→ Your task
For this exercise, output the line containing "Ba2LaInSe5(130) slab; Cmc2_1;" and all lines after it to the end of the records, exactly, with no other content.

→ Supplied material
=======

A fitted model's guesses for possibly hypothetical materials (not simulated directly):

Compound; Space group; Case; Theory; Remark; Result
YSi2(10-10) (P6/mmm) contact on La2O3(110) (Ia-3); -; -; ML-r2SCAN+rVV10 with HSE06 band edges; this method failed a lab check; Schottky barrier Φn 1.31 eV
ScPt3(111) (Pm-3m) contact on Ba3MgNb2O9(0001) (P-3m1); -; -; ML-r2SCAN+rVV10 with HSE06 band edges; this method failed a lab check; Schottky barrier Φn 0.69 eV
CoPdAs6; C2/m; -; ML-PBEsol; -; ρ(300 K) 78 μΩ·cm
amorphous Si58Ti38S4 oxide; -; -; ML-r2SCAN+rVV10; a learned potential made the glass; E_form -3.02 eV/atom
Ga3AsOSe2(201) slab; Cm; -; ML-r2SCAN+rVV10; -; E_surf 0.63 J m-2
V4Pd4Pt3Au21; P6/mmm; -; ML-r2SCAN; -; estimated electronic band gap 0.00 eV
GdIrO3; R-3; -; ML-r2SCAN; -; E_f -2.08 eV/atom
HfNiN3; Cmme; -; ML-PBEsol; -; estimated electronic band gap 0.00 eV
TiNb2MoC4; P21/m; -; ML-r2SCAN; -; compression modulus 307 GPa
Ba2LaInSe5(130) slab; Cmc2_1; from the bulk band edges; ML-r2SCAN+rVV10; -; ionization potential 5.09 eV
a-Te-Se-Ag (38 at.% Se and 22 at.% Ag, balance Te); -; -; ML-r2SCAN+rVV10; a learned potential made the glass; E_form 0.05 eV/atom
Nb3Mg(102) slab; P4_2/n; -; ML-PBEsol; -; E_surf 1.88 J m-2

=======

→ Answer for this exercise
Ba2LaInSe5(130) slab; Cmc2_1; from the bulk band edges; ML-r2SCAN+rVV10; -; ionization potential 5.09 eV
a-Te-Se-Ag (38 at.% Se and 22 at.% Ag, balance Te); -; -; ML-r2SCAN+rVV10; a learned potential made the glass; E_form 0.05 eV/atom
Nb3Mg(102) slab; P4_2/n; -; ML-PBEsol; -; E_surf 1.88 J m-2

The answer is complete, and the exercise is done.